# REQUIRED WORK
Scan the entries below for lines holding "complex". Give the number of such lines alone.

BEGIN DATA EXCERPTS

Estimated by a model fitted to DFT

ML-r2SCAN+rVV10 gives R-3m KErTe2(10-14) on F-43m BN(110) an interfacial work of separation of 0.43 J/m^2. ML-r2SCAN+rVV10 predicts that the cubic NiMnSb (111)/β′-TaRu (101) interface has an interfacial work of separation of 3.62 J/m^2. ML-r2SCAN+rVV10 predicts that Fm-3m Al(100) on Pnma LaAsTe(001) (remark: this method failed a lab check: work of separation) has an interfacial work of separation of 0.89 J/m^2. ML-r2SCAN+rVV10 gives the monoclinic Pd$_{7}$Se$_{2}$ (10-1)/pyroxene-type BiGaO$_{3}$ (001) interface (remark: this method failed a lab check: work of separation) an interfacial work of separation of 1.01 J/m^2. ML-r2SCAN+rVV10 gives the orthorhombic Hf$_{3}$AlN (010)/TiSi$_{2}$ (010) [Fddd] interface an interfacial work of separation of 3.79 J/m^2. ML-r2SCAN+rVV10 gives the tetragonal Mo$_{2}$B (211)/bcc Li (110) interface an interfacial work of separation of 2.28 J/m^2. ML-r2SCAN+rVV10 predicts that I4/mmm Na2HgO2(001) on C2/c LaNbO4(110) has an interfacial work of separation of 0.8 J/m^2. ML-r2SCAN+rVV10 predicts that the tetragonal PtS (101)/orthorhombic Ag$_{2}$O$_{3}$ (010) interface has an interfacial work of separation of 2.19 J/m^2. ML-r2SCAN+rVV10 predicts that the tetragonal Sn (100)/perovskite PrScO$_{3}$ (001) interface (remark: this method failed a lab check: work of separation) has an interfacial work of separation of 0.94 J/m^2. ML-r2SCAN+rVV10 predicts that the cubic TmAu (111)/trigonal Cs$_{2}$PtC$_{2}$ (10-10) interface (remark: this method failed a lab check: work of separation) has an interfacial work of separation of 0.55 J/m^2. ML-r2SCAN+rVV10 gives P63/mmc Er(10-10) on I41/amd TiO2(101) (remark: this method failed a lab check: work of separation) an interfacial work of separation of 2.98 J/m^2. ML-r2SCAN+rVV10 predicts that the hexagonal TaB$_{2}$ (0001)/L21 Co$_{2}$FeAl (110) interface has an interfacial work of separation of 5.01 J/m^2. ML-r2SCAN+rVV10 predicts that the tetragonal Hf$_{5}$Te$_{4}$ (110)/monoclinic As$_{2}$Te$_{3}$ (001) interface (remark: this method failed a lab check: work of separation) has an interfacial work of separation of 0.76 J/m^2. ML-r2SCAN+rVV10 gives the hexagonal Ti (10-10)/tetragonal WB (001) interface an interfacial work of separation of 5.22 J/m^2. ML-r2SCAN+rVV10 gives the L21 Co$_{2}$MnSn (100)/cubic BaSnO$_{3}$ (100) interface (remark: this method failed a lab check: work of separation) an interfacial work of separation of 3.09 J/m^2. ML-r2SCAN+rVV10 predicts that the orthorhombic RuB$_{2}$ (100)/orthorhombic SrSi$_{6}$N$_{8}$ (010) interface (remark: this method failed a lab check: work of separation) has an interfacial work of separation of 2.92 J/m^2. ML-r2SCAN+rVV10 gives the tetragonal TiAl (001)/bcc Na (111) interface an interfacial work of separation of 1.1 J/m^2. ML-r2SCAN+rVV10 predicts that the cubic MgS (100)/rock-salt LiF (100) interface has an interfacial work of separation of 0.36 J/m^2. ML-r2SCAN+rVV10 predicts that the hexagonal Ti (10-10)/cubic HoTl (111) interface has an interfacial work of separation of 2.94 J/m^2. ML-r2SCAN+rVV10 gives the orthorhombic FeAl$_{6}$ (100)/cubic CsH (110) interface (remark: this method failed a lab check: work of separation) an interfacial work of separation of 1.11 J/m^2. ML-r2SCAN+rVV10 predicts that Pm-3m TiIr3(100) on Fm-3m ScB12(110) has an interfacial work of separation of 4.88 J/m^2. ML-r2SCAN+rVV10 gives the cubic TbHg (100)/hexagonal YCu$_{5}$ (0001) interface an interfacial work of separation of 2.87 J/m^2. ML-r2SCAN+rVV10 predicts that the KBr (001)/Cu (111) interface (remark: this method failed a lab check: a work of adhesion's change between two substrates) has an interfacial work of separation of 0.41 J/m^2. ML-r2SCAN+rVV10 predicts that the hexagonal PtSb (10-10)/cubic LaPd$_{3}$ (100) interface has an interfacial work of separation of 2.46 J/m^2. ML-r2SCAN+rVV10 predicts that the Ca-terminated CaTiO$_{3}$ (010)/Ag (001) interface (remark: this method failed a lab check: a work of adhesion's change between two substrates) has an interfacial work of separation of 0.72 J/m^2. ML-r2SCAN+rVV10 gives the tetragonal MoSi$_{2}$ (001)/C15 PrMg$_{2}$ (100) interface an interfacial work of separation of 3.21 J/m^2. ML-r2SCAN+rVV10 gives the tetragonal CoPt (001)/tetragonal CuGaTe$_{2}$ (103) interface (remark: this method failed a lab check: work of separation) an interfacial work of separation of 2.59 J/m^2. ML-r2SCAN+rVV10 predicts that the CsCl-type YbIn (110)/rhombohedral KLuS$_{2}$ (10-11) interface (remark: this method failed a lab check: work of separation) has an interfacial work of separation of 0.63 J/m^2. ML-r2SCAN+rVV10 gives P21/m ZrSe3(001) on Pnnm FeAs2(010) an interfacial work of separation of 0.28 J/m^2. ML-r2SCAN+rVV10 gives the cubic LaPt$_{2}$ (110)/perovskite GdScO$_{3}$ (100) interface (remark: this method failed a lab check: work of separation) an interfacial work of separation of 1.94 J/m^2. ML-r2SCAN+rVV10 predicts that the orthorhombic NbB (001)/rhombohedral Y$_{2}$C (0001) interface has an interfacial work of separation of 2.77 J/m^2. ML-r2SCAN+rVV10 predicts that the cubic MgSe$_{2}$ (100)/cubic CaS (100) interface has an interfacial work of separation of 0.38 J/m^2.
These calculated values have been blurred a little, so none is exact

| Formula | Symmetry | System | Method | Remark | Result |
|---|---|---|---|---|---|
| silicon | - | Bi_Si-Sn_Si pair | approximate HSE06 | - | binding energy (positive if they attract) (between neutral defects) 0.31 eV |
| 4H-SiC | - | Mg substitutional on Si next to a vanadium substitutional on Si | approximate HSE06 | - | association energy for neutral pair from neutral constituents (energy released on pairing) 1.39 eV |
| α-quartz SiO2 | - | first-neighbour pair formed by C at a site normally held by Si and the C-on-O substitution | approximate HSE06 | - | binding energy with pair and constituents neutral 2.15 eV |
| Ga2O3 | C2/m | Al substituting Ga and migrating via a Ga vacancy in the -3 charge state, β-phase | approximate r2SCAN | r2SCAN's barrier changed by -0.31 eV from the smaller supercell to the larger, so it may not be converged in the cell's size | rate-limiting migration barrier (along [0 1 0]) 2.04 eV |
| A-La2O3 | - | N on O's site next to Sr on La's site | approximate HSE06 | - | binding energy of the pair in charge state -2 -0.23 eV |
| monoclinic HfO2 | - | Si on the Hf sublattice next to In at a site normally held by Hf | approximate HSE06 | - | stabilization energy of the pair in In_Hf(-1) + Si_Hf(+1) → In_Hf–Si_Hf(0) 1.11 eV |
| HfZrO4 | Pc | nearest-neighbour pair of Ta occupying one Hf site and a single N atom replacing O, an ordered alloy | approximate HSE06 | some electrons of N_O–Ta_Hf(-4) may be the host's own; some electrons of Ta_Hf(-3) may be the host's own | energy released by the reaction N_O(-1) + Ta_Hf(-3) → N_O–Ta_Hf(-4) -0.02 eV |
| SnO | P4/nmm | indium migration by the interstitial mechanism, tetragonal, charge +1 | approximate r2SCAN | - | energy barrier for diffusion (excluding formation) (within the (0 0 1) plane) 0.37 eV |
| rhombohedral LaAlO3 | R-3c | vacant La site with one Si atom in place of a host Al atom as its nearest neighbour | approximate HSE06 | at or just beyond a band edge in HSE06 | energy of the -2/-4 transition above the valence band top 5.81 eV |
| zircon-type HfSiO4 | - | complex of a La atom occupying a Hf site and a N_O substitution | approximate HSE06 | La_Hf–N_O(+1) has rearranged away from the named sites; the host may rearrange around La_Hf–N_O(+1); the host may rearrange around La_Hf–N_O(+3) | +3/+1 level relative to the VBM 1.75 eV |
| wurtzite GaN | P63mc | calcium atom occupying a gallium site | approximate HSE06 | - | 0/-1 ionization level above the VBM 1.05 eV |
| w-AlN | - | arsenic on the nitrogen site | approximate HSE06 | As_N can rearrange into a lower defect | +1/0 thermodynamic level (from VBM) 1.31 eV |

Surrogate-model predictions

| crystal | space group | system | theory | remark | result |
|---|---|---|---|---|---|
| monoclinic HfO2 | P21/c | Mn atom at an interstitial site beside Y replacing a Hf atom | ML-HSE06 | shallow levels aren't counted | transition level above valence band (+1/0) 3 eV |
| 4H-SiC | - | Cl substituting for C paired with Pt substituting for Si | ML-estimated HSE06 | shallow levels aren't counted | ε(+3/+2) above the valence band maximum 0.02 eV |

Rough figures, taken from calculations and perturbed at random

With approximate DFT-HSE06, we obtain for the (S<sub>O</sub> + V<sub>O</sub>) complex in monoclinic hafnium(IV) oxide (remark: a level of S_O–v_O may be missing) a binding energy (positive if they attract) (S_O(-1) + v_O(-1) → S_O–v_O(-2)) of 0.62 eV.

END DATA EXCERPTS

# SOLUTION TO THE PROBLEM
2